→ **Task description**:
Extract from the entries below, exactly as given, only the lines from the line containing "separation & 0.74 \\" to the line containing "separation & 0.49 \\", both lines included.

→ **Supplied entries**:
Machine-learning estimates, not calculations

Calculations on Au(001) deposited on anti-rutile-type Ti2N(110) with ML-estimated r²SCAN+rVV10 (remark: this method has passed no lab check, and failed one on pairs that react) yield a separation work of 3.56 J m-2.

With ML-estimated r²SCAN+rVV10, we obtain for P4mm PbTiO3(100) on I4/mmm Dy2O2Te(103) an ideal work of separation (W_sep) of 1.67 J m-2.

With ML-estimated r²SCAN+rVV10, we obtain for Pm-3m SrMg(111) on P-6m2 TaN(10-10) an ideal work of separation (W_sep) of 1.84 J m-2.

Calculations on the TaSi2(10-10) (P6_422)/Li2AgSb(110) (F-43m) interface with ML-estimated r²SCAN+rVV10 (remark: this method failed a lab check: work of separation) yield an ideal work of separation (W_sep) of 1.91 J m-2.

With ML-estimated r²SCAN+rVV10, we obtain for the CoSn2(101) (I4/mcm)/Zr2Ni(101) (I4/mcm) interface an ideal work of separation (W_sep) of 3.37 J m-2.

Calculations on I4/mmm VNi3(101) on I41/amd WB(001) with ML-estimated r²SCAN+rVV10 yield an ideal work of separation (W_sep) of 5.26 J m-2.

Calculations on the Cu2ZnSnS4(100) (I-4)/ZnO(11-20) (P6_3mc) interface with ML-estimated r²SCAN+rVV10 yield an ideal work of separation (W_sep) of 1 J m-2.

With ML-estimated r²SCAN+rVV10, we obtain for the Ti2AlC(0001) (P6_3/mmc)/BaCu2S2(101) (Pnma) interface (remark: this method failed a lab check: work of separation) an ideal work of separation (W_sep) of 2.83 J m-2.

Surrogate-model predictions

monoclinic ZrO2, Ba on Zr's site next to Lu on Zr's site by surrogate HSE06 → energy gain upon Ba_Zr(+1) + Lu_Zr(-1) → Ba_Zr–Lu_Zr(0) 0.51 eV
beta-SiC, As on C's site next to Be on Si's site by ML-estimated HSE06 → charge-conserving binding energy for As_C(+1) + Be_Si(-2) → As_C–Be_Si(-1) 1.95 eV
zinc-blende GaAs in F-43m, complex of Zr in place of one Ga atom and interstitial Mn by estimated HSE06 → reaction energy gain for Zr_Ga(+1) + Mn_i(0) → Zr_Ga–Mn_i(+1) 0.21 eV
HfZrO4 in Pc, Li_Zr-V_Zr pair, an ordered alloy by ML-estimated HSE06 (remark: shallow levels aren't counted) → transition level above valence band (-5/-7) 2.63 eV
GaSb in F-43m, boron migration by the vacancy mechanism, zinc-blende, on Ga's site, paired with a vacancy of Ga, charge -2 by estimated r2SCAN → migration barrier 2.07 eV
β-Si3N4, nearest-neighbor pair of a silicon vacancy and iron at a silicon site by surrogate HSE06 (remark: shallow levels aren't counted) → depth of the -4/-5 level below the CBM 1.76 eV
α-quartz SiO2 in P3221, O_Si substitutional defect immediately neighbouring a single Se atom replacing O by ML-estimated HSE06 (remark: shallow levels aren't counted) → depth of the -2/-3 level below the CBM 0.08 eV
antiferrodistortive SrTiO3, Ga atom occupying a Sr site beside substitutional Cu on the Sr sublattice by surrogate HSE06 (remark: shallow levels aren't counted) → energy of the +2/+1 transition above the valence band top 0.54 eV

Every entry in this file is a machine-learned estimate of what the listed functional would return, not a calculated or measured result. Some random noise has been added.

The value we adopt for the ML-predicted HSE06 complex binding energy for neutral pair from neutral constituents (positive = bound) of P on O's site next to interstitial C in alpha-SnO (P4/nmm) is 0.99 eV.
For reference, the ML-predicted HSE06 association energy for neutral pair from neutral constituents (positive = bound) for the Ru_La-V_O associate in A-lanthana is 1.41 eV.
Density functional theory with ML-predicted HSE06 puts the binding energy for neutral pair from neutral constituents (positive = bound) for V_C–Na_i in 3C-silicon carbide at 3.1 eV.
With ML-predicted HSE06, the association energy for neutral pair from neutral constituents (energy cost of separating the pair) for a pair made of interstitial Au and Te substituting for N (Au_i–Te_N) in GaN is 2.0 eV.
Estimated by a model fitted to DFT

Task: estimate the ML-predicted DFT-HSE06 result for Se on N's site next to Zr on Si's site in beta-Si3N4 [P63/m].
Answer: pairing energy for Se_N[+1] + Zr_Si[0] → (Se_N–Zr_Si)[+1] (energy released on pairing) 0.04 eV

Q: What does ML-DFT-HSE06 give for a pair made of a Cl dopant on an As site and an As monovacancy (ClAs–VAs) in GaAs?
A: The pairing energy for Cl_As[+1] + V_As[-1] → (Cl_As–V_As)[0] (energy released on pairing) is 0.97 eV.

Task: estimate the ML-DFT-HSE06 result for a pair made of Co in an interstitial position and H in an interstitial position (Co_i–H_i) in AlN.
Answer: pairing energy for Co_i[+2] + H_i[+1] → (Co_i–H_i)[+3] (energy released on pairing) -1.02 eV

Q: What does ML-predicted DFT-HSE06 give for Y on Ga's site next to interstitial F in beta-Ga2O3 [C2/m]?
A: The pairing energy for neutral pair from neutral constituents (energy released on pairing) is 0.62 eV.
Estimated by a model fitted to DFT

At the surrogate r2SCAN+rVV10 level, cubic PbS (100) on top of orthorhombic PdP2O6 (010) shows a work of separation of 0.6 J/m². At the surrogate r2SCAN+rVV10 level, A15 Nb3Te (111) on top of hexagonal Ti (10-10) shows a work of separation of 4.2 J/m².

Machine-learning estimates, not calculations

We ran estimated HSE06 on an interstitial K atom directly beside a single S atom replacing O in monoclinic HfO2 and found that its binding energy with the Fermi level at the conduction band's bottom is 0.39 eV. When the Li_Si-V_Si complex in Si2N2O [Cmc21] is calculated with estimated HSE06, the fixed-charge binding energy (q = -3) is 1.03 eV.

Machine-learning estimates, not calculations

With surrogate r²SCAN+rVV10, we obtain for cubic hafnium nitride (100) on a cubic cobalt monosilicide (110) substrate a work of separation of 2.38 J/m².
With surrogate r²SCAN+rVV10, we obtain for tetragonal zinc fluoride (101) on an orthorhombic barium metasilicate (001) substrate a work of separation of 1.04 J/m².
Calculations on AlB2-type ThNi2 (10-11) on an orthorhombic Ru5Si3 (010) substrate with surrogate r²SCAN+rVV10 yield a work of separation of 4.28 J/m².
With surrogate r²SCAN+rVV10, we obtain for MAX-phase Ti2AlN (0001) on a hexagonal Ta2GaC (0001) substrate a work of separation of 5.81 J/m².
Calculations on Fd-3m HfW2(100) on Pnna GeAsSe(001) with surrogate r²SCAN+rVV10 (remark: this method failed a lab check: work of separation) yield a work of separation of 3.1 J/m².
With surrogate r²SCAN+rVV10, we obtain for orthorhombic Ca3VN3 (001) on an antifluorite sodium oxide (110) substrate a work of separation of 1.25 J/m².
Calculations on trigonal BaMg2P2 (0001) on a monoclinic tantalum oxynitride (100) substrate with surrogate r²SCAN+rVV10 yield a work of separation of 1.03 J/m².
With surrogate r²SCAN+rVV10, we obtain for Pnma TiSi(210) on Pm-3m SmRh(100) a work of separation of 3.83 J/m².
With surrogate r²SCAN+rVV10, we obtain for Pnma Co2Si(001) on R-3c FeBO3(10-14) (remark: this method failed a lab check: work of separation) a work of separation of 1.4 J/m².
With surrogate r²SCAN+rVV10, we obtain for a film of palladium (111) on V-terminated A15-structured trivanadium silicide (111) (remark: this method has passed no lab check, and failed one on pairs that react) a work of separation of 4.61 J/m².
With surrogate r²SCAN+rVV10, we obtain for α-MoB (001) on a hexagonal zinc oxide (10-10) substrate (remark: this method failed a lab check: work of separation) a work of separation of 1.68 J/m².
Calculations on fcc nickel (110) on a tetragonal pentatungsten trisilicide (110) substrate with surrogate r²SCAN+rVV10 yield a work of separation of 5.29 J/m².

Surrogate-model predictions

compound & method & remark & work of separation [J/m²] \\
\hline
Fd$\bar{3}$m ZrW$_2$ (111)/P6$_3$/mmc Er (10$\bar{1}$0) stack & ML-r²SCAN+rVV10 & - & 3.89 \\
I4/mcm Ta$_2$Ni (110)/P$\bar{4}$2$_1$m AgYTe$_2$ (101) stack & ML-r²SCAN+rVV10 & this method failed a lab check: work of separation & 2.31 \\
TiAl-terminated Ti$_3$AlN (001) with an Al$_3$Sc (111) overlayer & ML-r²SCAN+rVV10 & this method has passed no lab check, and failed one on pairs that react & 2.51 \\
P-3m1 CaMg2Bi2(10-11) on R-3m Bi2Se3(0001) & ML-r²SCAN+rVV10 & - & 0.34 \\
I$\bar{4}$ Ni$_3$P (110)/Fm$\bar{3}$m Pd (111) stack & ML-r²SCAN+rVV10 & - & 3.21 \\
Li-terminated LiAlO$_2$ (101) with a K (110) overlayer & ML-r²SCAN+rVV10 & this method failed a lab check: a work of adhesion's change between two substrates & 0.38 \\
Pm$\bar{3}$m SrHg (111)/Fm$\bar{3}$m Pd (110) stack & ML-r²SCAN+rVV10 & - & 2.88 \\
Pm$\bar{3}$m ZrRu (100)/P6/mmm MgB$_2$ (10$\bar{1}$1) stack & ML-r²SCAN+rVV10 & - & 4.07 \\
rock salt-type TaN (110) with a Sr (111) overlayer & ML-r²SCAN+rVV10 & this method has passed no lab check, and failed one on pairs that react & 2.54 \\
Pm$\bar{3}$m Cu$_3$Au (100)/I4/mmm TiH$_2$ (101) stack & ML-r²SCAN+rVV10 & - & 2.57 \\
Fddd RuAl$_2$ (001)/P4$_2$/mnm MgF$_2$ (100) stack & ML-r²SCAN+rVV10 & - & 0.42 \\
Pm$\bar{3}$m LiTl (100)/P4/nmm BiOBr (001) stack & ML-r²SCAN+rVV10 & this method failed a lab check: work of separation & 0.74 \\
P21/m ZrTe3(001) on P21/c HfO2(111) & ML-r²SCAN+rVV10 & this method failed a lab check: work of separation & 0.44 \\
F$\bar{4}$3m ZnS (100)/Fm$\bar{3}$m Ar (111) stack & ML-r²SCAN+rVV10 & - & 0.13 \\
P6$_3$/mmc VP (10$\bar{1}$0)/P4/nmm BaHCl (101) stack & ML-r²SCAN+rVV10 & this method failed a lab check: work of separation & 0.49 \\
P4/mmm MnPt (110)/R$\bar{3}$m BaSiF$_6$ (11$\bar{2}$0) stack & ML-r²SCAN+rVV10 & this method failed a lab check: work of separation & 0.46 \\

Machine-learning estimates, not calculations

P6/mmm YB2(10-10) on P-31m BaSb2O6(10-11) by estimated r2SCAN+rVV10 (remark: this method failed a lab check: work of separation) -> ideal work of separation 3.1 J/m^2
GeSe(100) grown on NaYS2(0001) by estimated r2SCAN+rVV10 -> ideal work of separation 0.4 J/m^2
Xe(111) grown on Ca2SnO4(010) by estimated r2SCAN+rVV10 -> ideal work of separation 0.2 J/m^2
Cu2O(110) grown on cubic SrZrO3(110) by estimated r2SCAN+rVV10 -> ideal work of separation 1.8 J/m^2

...

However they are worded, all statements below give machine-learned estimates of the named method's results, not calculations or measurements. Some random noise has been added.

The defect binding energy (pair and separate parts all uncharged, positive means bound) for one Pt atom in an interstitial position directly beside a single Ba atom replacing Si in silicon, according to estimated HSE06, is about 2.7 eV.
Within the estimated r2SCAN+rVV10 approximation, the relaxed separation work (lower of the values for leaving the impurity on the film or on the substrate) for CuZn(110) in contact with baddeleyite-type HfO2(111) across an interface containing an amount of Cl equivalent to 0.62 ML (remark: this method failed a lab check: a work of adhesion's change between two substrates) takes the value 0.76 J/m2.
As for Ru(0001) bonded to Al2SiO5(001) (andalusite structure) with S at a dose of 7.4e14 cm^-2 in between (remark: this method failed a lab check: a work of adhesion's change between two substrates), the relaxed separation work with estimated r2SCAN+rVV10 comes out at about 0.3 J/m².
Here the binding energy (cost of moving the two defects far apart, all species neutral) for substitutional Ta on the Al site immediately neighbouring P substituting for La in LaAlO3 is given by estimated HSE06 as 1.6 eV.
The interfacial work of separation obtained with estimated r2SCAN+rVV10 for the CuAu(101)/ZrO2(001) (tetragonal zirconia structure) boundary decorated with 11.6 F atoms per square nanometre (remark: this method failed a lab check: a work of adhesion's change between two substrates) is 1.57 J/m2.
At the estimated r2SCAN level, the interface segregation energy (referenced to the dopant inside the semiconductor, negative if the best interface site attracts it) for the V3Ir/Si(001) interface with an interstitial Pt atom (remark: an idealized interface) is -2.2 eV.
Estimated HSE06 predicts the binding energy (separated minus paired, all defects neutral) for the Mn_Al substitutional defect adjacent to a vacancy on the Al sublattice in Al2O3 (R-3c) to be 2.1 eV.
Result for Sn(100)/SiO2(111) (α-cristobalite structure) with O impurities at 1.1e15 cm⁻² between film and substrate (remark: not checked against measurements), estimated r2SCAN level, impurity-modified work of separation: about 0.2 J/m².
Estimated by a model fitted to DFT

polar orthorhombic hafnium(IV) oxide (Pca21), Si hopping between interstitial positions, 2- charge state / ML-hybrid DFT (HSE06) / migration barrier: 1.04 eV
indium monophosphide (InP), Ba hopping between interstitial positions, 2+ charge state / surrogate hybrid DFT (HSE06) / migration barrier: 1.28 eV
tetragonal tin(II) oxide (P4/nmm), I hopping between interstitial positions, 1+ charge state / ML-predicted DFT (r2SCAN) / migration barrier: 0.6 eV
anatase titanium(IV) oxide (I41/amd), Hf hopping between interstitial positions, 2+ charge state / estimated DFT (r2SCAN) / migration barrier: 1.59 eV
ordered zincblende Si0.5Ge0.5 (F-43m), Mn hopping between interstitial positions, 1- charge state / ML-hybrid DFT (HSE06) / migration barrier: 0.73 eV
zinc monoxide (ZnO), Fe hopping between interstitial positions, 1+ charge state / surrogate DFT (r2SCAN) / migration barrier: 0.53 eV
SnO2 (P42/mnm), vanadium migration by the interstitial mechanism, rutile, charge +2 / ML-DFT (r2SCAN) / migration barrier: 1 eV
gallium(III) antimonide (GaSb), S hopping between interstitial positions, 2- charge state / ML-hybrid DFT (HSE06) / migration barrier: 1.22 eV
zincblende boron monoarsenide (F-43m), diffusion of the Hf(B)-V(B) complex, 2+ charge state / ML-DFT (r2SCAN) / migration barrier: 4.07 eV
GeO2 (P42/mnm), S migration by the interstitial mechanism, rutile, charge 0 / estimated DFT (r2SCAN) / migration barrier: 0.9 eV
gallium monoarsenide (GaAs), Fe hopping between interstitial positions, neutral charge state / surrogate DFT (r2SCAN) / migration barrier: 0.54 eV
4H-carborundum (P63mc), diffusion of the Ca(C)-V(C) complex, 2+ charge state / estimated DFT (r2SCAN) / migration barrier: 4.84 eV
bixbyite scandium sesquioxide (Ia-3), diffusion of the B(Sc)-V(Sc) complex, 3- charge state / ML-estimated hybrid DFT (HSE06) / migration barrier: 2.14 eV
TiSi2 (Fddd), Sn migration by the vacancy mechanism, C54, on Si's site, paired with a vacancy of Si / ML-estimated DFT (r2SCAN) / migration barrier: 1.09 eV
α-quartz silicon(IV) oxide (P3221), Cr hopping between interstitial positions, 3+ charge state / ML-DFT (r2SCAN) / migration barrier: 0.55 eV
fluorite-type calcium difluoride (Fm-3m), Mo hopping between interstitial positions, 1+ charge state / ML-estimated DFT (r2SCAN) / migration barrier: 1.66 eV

→ **Answer box**:
Pm$\bar{3}$m LiTl (100)/P4/nmm BiOBr (001) stack & ML-r²SCAN+rVV10 & this method failed a lab check: work of separation & 0.74 \\
P21/m ZrTe3(001) on P21/c HfO2(111) & ML-r²SCAN+rVV10 & this method failed a lab check: work of separation & 0.44 \\
F$\bar{4}$3m ZnS (100)/Fm$\bar{3}$m Ar (111) stack & ML-r²SCAN+rVV10 & - & 0.13 \\
P6$_3$/mmc VP (10$\bar{1}$0)/P4/nmm BaHCl (101) stack & ML-r²SCAN+rVV10 & this method failed a lab check: work of separation & 0.49 \\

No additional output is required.